• About this exercise: Every line with the word "octahedral" in it should be extracted from the data that follows.

• Raw data:
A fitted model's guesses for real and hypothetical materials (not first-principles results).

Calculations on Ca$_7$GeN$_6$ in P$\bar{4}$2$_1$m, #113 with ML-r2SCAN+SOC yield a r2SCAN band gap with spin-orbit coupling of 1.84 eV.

==

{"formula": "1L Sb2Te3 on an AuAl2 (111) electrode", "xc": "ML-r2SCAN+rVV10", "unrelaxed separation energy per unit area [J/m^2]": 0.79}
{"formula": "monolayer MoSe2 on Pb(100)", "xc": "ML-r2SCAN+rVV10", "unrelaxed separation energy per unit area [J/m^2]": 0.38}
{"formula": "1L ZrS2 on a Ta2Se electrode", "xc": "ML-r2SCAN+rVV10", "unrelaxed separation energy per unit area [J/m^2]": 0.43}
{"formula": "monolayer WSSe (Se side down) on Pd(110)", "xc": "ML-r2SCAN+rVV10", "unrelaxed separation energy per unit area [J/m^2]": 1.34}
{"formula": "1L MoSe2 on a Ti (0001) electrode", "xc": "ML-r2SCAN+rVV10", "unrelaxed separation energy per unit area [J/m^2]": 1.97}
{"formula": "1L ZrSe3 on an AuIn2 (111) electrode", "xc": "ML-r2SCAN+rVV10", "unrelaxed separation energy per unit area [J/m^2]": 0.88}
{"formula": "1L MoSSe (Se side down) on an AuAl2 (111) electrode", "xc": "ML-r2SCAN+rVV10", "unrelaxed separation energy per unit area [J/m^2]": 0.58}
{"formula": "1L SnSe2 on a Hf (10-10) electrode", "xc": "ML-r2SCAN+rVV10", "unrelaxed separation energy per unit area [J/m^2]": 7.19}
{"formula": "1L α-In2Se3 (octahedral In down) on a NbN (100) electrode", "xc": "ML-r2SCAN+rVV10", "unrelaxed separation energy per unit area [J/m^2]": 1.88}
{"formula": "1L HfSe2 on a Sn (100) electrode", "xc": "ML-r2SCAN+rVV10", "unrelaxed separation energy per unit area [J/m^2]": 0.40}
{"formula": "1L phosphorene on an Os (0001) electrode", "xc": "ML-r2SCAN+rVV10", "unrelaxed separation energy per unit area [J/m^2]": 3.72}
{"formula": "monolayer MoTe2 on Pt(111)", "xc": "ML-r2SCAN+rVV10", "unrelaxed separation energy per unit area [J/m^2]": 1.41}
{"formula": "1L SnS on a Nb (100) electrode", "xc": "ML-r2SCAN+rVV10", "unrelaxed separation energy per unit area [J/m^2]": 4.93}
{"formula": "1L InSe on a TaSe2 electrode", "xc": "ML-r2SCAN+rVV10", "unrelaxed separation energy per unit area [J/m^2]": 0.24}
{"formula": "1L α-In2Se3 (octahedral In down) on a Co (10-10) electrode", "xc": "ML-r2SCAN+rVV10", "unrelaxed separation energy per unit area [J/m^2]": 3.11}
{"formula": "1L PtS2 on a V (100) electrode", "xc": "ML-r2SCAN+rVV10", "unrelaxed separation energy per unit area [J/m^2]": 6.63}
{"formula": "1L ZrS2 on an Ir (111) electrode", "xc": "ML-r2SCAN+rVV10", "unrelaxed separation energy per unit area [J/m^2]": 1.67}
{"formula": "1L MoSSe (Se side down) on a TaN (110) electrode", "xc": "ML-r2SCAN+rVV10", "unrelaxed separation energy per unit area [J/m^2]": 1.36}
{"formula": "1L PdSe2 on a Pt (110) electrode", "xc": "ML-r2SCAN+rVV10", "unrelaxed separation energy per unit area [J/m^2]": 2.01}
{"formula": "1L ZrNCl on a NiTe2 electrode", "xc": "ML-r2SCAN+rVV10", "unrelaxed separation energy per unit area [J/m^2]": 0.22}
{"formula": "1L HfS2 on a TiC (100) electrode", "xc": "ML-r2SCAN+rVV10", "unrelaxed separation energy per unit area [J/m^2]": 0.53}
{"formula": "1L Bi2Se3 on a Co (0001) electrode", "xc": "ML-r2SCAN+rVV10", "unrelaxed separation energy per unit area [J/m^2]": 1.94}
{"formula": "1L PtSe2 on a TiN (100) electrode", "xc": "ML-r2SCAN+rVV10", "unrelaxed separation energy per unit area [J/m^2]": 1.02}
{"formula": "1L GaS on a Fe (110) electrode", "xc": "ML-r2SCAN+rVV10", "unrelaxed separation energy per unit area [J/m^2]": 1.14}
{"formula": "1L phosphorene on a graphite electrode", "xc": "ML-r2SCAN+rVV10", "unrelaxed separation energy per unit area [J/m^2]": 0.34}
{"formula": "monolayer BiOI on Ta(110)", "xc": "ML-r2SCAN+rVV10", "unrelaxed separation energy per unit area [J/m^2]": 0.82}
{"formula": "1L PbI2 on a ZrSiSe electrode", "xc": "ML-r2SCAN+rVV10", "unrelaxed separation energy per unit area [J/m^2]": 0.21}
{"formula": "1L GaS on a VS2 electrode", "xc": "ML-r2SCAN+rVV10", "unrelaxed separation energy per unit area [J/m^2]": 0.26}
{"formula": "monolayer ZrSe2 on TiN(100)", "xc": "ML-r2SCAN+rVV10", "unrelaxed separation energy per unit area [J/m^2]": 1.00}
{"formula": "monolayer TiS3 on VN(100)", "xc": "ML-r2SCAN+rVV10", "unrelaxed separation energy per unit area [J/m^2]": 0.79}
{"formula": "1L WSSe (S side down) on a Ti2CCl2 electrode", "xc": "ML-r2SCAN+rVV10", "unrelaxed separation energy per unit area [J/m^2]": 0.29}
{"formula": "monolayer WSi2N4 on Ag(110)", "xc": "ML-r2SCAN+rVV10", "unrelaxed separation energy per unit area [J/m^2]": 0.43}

• Response:
{"formula": "1L α-In2Se3 (octahedral In down) on a NbN (100) electrode", "xc": "ML-r2SCAN+rVV10", "unrelaxed separation energy per unit area [J/m^2]": 1.88}
{"formula": "1L α-In2Se3 (octahedral In down) on a Co (10-10) electrode", "xc": "ML-r2SCAN+rVV10", "unrelaxed separation energy per unit area [J/m^2]": 3.11}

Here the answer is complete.